» **THE PROBLEM**
What do the lines say, reproduced word for word, from the first of the entries below through the line bearing "In -0.038 9.033 9.03"?

Records from a dataset
=-=-=
In -9.058 5.962 2.993
In -3.081 6.077 2.975
In -6.056 9.041 3.016
In -0.05 8.977 3.001
In -3.049 12.022 2.977
In -0.055 3.033 3.056
In -8.946 11.874 3.128
As -1.537 1.465 4.503
As -4.543 4.518 4.481
As -7.558 7.51 4.5
As -10.606 10.479 4.53
As -10.687 4.671 4.641
As -1.505 7.463 4.586
As -4.614 10.613 4.582
As -7.408 1.413 4.655
In -9.09 3.001 5.952
In -3.012 3.037 5.999
In -6.039 6.01 6.008
In -9.037 9.027 6.024
In -3.051 9.036 6.002
In -0.017 12.042 6.026
Al -5.987 0.017 6.064
Al -0.023 6.108 6.055
As -1.442 4.596 7.448
As -7.482 10.625 7.447
As -10.578 1.513 7.521
As -4.62 1.512 7.452
As -7.578 4.518 7.489
As -10.642 7.53 7.46
As -4.553 7.532 7.521
As -1.55 10.54 7.511
In -3.111 0.015 8.939
In -6.078 3.049 9.049
In -3.049 5.989 9.007
In -9.07 6.071 8.969
In -0.038 9.033 9.03
In -6.067 9.051 9.021
In -9.094 12.03 9.021
In -0.032 3.015 9.065
As -1.571 1.406 10.497
As -7.556 1.466 10.525
As -10.516 4.571 10.488
As -1.536 7.498 10.516
As -4.536 10.543 10.515
As -4.604 4.592 10.612
As -7.48 7.465 10.56
As -10.631 10.546 10.583
Al -0.162 11.89 11.926
In -8.997 3.033 12.015
In -3.012 3 12.035
In -0.022 5.991 12.028
Al -5.991 6.11 12.029
In -9.072 8.968 12.019
In -3.035 9.016 12.012
In -6.03 12.046 12.046

One interstitial As atom (Al4As33In28, charge -3), relaxed in r2SCAN+rVV10:
65
Lattice="0 12.0556 0 -12.0556 0 0 0 0 12.0556" pbc="T T T"
Al -0.129 0.24 0.127
Al -5.778 5.889 0.151
As -10.502 7.575 1.45
As -7.549 10.525 1.434
As -10.58 1.512 1.484
As -4.502 1.523 1.518
As -1.495 4.526 1.495
As -7.421 4.556 1.471
As -4.513 7.504 1.494
As -1.467 10.66 1.46
In -12.028 3.024 3
In -6.049 2.99 3.035
In -9.016 6.049 2.987
In -3.002 6.044 2.999
In -6.062 9.042 3.014
In -12.032 9.066 2.979
In -9.048 12.012 2.999
In -3.031 12.032 3.028
As -1.52 1.524 4.5
As -10.584 4.542 4.513
As -4.506 4.506 4.502
As -1.488 7.5 4.505
As -7.49 1.453 4.568
As -7.565 7.559 4.566
As -10.525 10.516 4.562
As -4.569 10.604 4.576
Al -0.151 5.885 5.778
Al -5.947 0.09 5.948
In -0.002 0.022 6.001
In -3.041 2.987 6.045
In -6.004 6.029 6.006
In -9.048 3.024 6.061
In -3 9.036 6.062
In -9.118 8.965 6.248
As -10.905 7.184 7.209
As -7.335 10.752 7.326
As -1.477 4.552 7.417
As -4.576 1.457 7.491
As -10.524 1.463 7.559
As -7.553 4.59 7.551
As -4.561 7.561 7.561
As -1.431 10.527 7.554
In -12.036 3.038 9.009
In -2.986 6.049 9.014
In -9.044 6.238 9.033
In -11.834 9.039 9.038
In -3.005 12.014 9.043
In -6.06 3.034 9.053
In -6.25 8.972 9.104
In -9.103 11.844 9.102
As -9.165 8.897 9.162
As -7.559 1.466 10.521
As -10.506 4.566 10.502
As -1.454 7.576 10.504
As -4.567 10.517 10.52
As -1.484 1.507 10.577
As -4.506 4.543 10.591
As -7.2 7.177 10.882
As -10.87 10.865 10.889
In -9.016 9.022 11.833
In -9.013 3.038 12.032
In -2.995 3.018 12.03
In -12.039 6.039 12.037
In -2.989 9.064 12.031
In -6.003 0.022 12.054

One interstitial As atom (Al4As33In28, charge -2, atomic moments summing to 0.5 μB), loosely relaxed in r2SCAN+rVV10:
65
Lattice="0 12.0556 0 -12.0556 0 0 0 0 12.0556" pbc="T T T"
Al -0.063 0.218 0.094
Al -5.788 5.97 0.188
As -7.561 10.519 1.434
As -1.436 10.675 1.44
As -10.569 1.519 1.488
As -4.514 1.509 1.514
As -1.503 4.51 1.499
As -7.419 4.582 1.467
As -4.493 7.543 1.521
As -10.528 7.554 1.476
In -12.033 3.022 3.014
In -6.044 2.997 3.024
In -9.023 6.04 2.999
In -2.995 6.044 2.999
In -12.036 9.079 2.986
In -6.057 9.073 3.026
In -9.031 12.026 3.002
In -3.019 12.034 3.018
As -1.514 1.514 4.506
As -4.5 4.507 4.496
As -10.609 4.572 4.541
As -1.506 7.528 4.505
As -7.548 7.552 4.548
As -7.488 1.466 4.572
As -10.518 10.528 4.552
As -4.58 10.638 4.588
Al -0.188 5.931 5.792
=-=-=
» **WRITTEN RESPONSE**
In -9.058 5.962 2.993
In -3.081 6.077 2.975
In -6.056 9.041 3.016
In -0.05 8.977 3.001
In -3.049 12.022 2.977
In -0.055 3.033 3.056
In -8.946 11.874 3.128
As -1.537 1.465 4.503
As -4.543 4.518 4.481
As -7.558 7.51 4.5
As -10.606 10.479 4.53
As -10.687 4.671 4.641
As -1.505 7.463 4.586
As -4.614 10.613 4.582
As -7.408 1.413 4.655
In -9.09 3.001 5.952
In -3.012 3.037 5.999
In -6.039 6.01 6.008
In -9.037 9.027 6.024
In -3.051 9.036 6.002
In -0.017 12.042 6.026
Al -5.987 0.017 6.064
Al -0.023 6.108 6.055
As -1.442 4.596 7.448
As -7.482 10.625 7.447
As -10.578 1.513 7.521
As -4.62 1.512 7.452
As -7.578 4.518 7.489
As -10.642 7.53 7.46
As -4.553 7.532 7.521
As -1.55 10.54 7.511
In -3.111 0.015 8.939
In -6.078 3.049 9.049
In -3.049 5.989 9.007
In -9.07 6.071 8.969
In -0.038 9.033 9.03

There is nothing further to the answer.